[PROBLEM DETAILS] Transcribe only part of the material below: the lines from the one containing "orthorhombic Mg2HgTe3 in" through the one containing "tetragonal InFeO2 in", inclusive, exactly as written.

[DATA FOR THIS EXERCISE]
•••••

Zr0.57Ti0.23Hf0.16Ta0.04O2.02 glass was studied in ML-r2SCAN+rVV10 (remark: a learned potential made the glass), where its ΔE_form equals -3.6 eV atom⁻¹.
Within an ML model of a dielectric-dependent hybrid+SOC, β-AlIn0.25Ga0.75O3/β-Al1.5In0.25Ga0.25O3 on a (001) β-Al0.5In0.5GaO3 substrate (remark: this method failed a lab check) is found to have a CBM of β-Al1.5In0.25Ga0.25O3 relative to β-AlIn0.25Ga0.75O3 of 0.3 eV.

MoAg8Ge7Si8As24 in Cm was studied in ML-r²SCAN, where its mass density equals 5.37 g/cc.

Within ML-r²SCAN, orthorhombic Ti6SB8C in Cmcm is found to have a mass density of 4.62 g/cc.

orthorhombic Mg2HgTe3 in Cmc2_1 was studied in ML-r2SCAN+rVV10, where its mass density equals 5.19 g/cc.

Within ML-r²SCAN, orthorhombic RbUNbO6 in Imma is found to have a mass density of 5.47 g/cc.

Within ML-GGA-PBEsol, rhombohedral La3YSc2Cu5 in R-3 is found to have a mass density of 6.41 g/cc.

tetragonal InFeO2 in P4/nbm was studied in ML-r2SCANh, where its mass density equals 5.91 g/cc.

Sr2CdI6 in P21 was studied in ML-r²SCAN, where its mass density equals 4.56 g/cc.

Within ML-r2SCAN+rVV10, triclinic CuBe3AlSb5 in P1 is found to have a mass density of 5.30 g/cc.

Within ML-r²SCAN, hexagonal Y2ScCaO in P6_3/m is found to have a mass density of 3.66 g/cc.

orthorhombic LiY6Mg3In3Pd in Pmc2_1 was studied in ML-r²SCAN, where its mass density equals 5.03 g/cc.

orthorhombic Na4TiO4 (sodium orthotitanate) in Cmcm was studied in ML-r²SCAN, where its mass density equals 2.66 g/cc.

Within ML-r²SCAN, triclinic Ag3BaF8 in P1 is found to have a mass density of 5.26 g/cc.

Estimates, from a fitted model

For each compound: ML-estimated band gap energy [eV]; ML-estimated volume per atom [Å³]; ML-estimated bulk modulus B [GPa]; ML-estimated formation enthalpy [eV/atom]; ML-estimated melting point T_m [K]
Li2MgPdSe4 (space group Pc, monoclinic) = 1.07 20.7 42.6 -0.95 978
TmV2BiSe8 = 0.56 24.3 42.4 -0.83 1180
Ga4GeSr4S12 = 3.28 23.8 43.7 -1.49 1343
K2.76Rb0.24LuV2O8 = 3.59 16.32 49.4 -2.73 1508
Na0.9K0.1TaO3 (space group R3c, rhombohedral) = 4.03 12.15 166 -2.88 1926
Cr1.48Fe0.52O3 = 2.00 9.93 206 -2.20 2109
Zr0.7Cd0.3O2 = 4.31 12.12 174 -3.13 2051
NiFe1.35Al0.65O4 = 2.08 9.99 190 -2.00 1799
Lu2BeS4 = 3.07 21.2 78 -1.95 1845
Ag0.8Cu0.2Zn2InS4 (space group F-43m) = 2.04 21.5 64 -0.76 1389
C0.96P0.04O = 4.48 16.47 4.85 -0.41 222
KCdI3 = 3.09 38.1 15.7 -1.10 640
Li2NaAs = 1.76 18.28 30.7 -0.71 1127
Sr2Ho2Hf2Zn2S11 = 2.14 22.1 66 -1.92 1646
MgSnAs2 = 1.11 27.1 54 -0.37 1051
Li3Cr2P3S12 = 1.59 20.8 27.1 -0.80 983
In2PtSe4 = 1.14 25.7 34.7 -0.55 1216
AgPrGeS4 = 2.59 22.6 47.5 -1.13 1245
Cd0.92Be0.08SnP2 = 1.25 24.6 65 -0.18 1061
compound, symmetry, method, bulk modulus B [GPa]
La₄Ge₂C, "I4/mmm, tetragonal", ML-DFT-r2SCAN, 60
NiSnGa₂Te₂S₂, "C2, monoclinic", ML-r2SCAN+rVV10, 42.6
PtSeTeO6, P312, ML-DFT-r2SCAN, 139
MnCo₂ZnO₆, "R3̄, rhombohedral", ML-r2SCAN+U, 197
ScZr₂Ru, "Pmm2, orthorhombic", ML-DFT-r2SCAN, 106
BaMg₄Pd, "Pmma, orthorhombic", ML-DFT-r2SCAN, 31.4
Y₂Sc₂P₄RuAu₃, "Pm, monoclinic", ML-r2SCAN+rVV10, 118
MgCo₂SiO₆, "R3, rhombohedral", ML-DFT-r2SCAN, 248
BaNbAu₁₂, "Fm3̄m, cubic", ML-DFT-r2SCAN, 119
BaRhGa₂Si₂, "Pbca, orthorhombic", ML-DFT-r2SCAN, 80
CsI, "Pm3̄m, cubic", ML-r2SCAN+rVV10, 15.5
BaZnS2, I-42d, ML-DFT-r2SCAN, 48.4
Zr3Ir7Cu4, Cmmm, ML-DFT-r2SCAN, 237
TiTa₅Si₁₂, "P4/ncc, tetragonal", ML-DFT-r2SCAN, 188
Sr₁₅Si₇SnAs₃Pt₆, "C2/m, monoclinic", ML-DFT-PBEsol, 51.0
Ti3Se4, P-3m1, ML-r2SCAN+rVV10, 71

•••••

[PROBLEM SOLUTION]
orthorhombic Mg2HgTe3 in Cmc2_1 was studied in ML-r2SCAN+rVV10, where its mass density equals 5.19 g/cc.

Within ML-r²SCAN, orthorhombic RbUNbO6 in Imma is found to have a mass density of 5.47 g/cc.

Within ML-GGA-PBEsol, rhombohedral La3YSc2Cu5 in R-3 is found to have a mass density of 6.41 g/cc.

tetragonal InFeO2 in P4/nbm was studied in ML-r2SCANh, where its mass density equals 5.91 g/cc.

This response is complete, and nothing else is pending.